[Activity] Reproduce the data exactly as it stands.

Dataset entries:
***

## a-InGaZnO4 (cooling rate 3 K/ps), O atom (neighbours Zn at 1.96 Å (which has 4 O), In at 2.04 Å (4 O), In at 2.13 Å (6 O), Zn at 2.15 Å (3 O); 2.62 Å from the defect) at an O vacancy (charge 0; the missing O was bonded to 1 In, 1 Ga and 2 Zn; nearest metals Zn at 1.7 Å, Ga at 1.8 Å, Zn at 2.3 Å, In at 2.4 Å and Zn at 2.9 Å)
HSE06 on r2SCAN geometries results
remark: such values missed their lab check; a learned potential made the glass
C_Q(¹⁷O): -3.68 MHz
EFG asymmetry parameter η: 0.76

DFT results

Crystal	Symmetry	System	Functional	Remark	Result
Zn2Mo3O8	P63mc	Mn substituting for Zn (6-fold site), 1 in 4	HSE06	-	total spin magnetic moment of the cell 5 Bohr magnetons; largest local spin magnetic moment μ_spin 4.375 Bohr magnetons
(110)-oriented CoFeVTi surface	F-43m	6.1 Å thick film	r²SCAN	doubtful	total magnetic moment per atom 0.09 μB per atom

***

[Exercise solution]
## a-InGaZnO4 (cooling rate 3 K/ps), O atom (neighbours Zn at 1.96 Å (which has 4 O), In at 2.04 Å (4 O), In at 2.13 Å (6 O), Zn at 2.15 Å (3 O); 2.62 Å from the defect) at an O vacancy (charge 0; the missing O was bonded to 1 In, 1 Ga and 2 Zn; nearest metals Zn at 1.7 Å, Ga at 1.8 Å, Zn at 2.3 Å, In at 2.4 Å and Zn at 2.9 Å)
HSE06 on r2SCAN geometries results
remark: such values missed their lab check; a learned potential made the glass
C_Q(¹⁷O): -3.68 MHz
EFG asymmetry parameter η: 0.76

DFT results

Crystal	Symmetry	System	Functional	Remark	Result
Zn2Mo3O8	P63mc	Mn substituting for Zn (6-fold site), 1 in 4	HSE06	-	total spin magnetic moment of the cell 5 Bohr magnetons; largest local spin magnetic moment μ_spin 4.375 Bohr magnetons
(110)-oriented CoFeVTi surface	F-43m	6.1 Å thick film	r²SCAN	doubtful	total magnetic moment per atom 0.09 μB per atom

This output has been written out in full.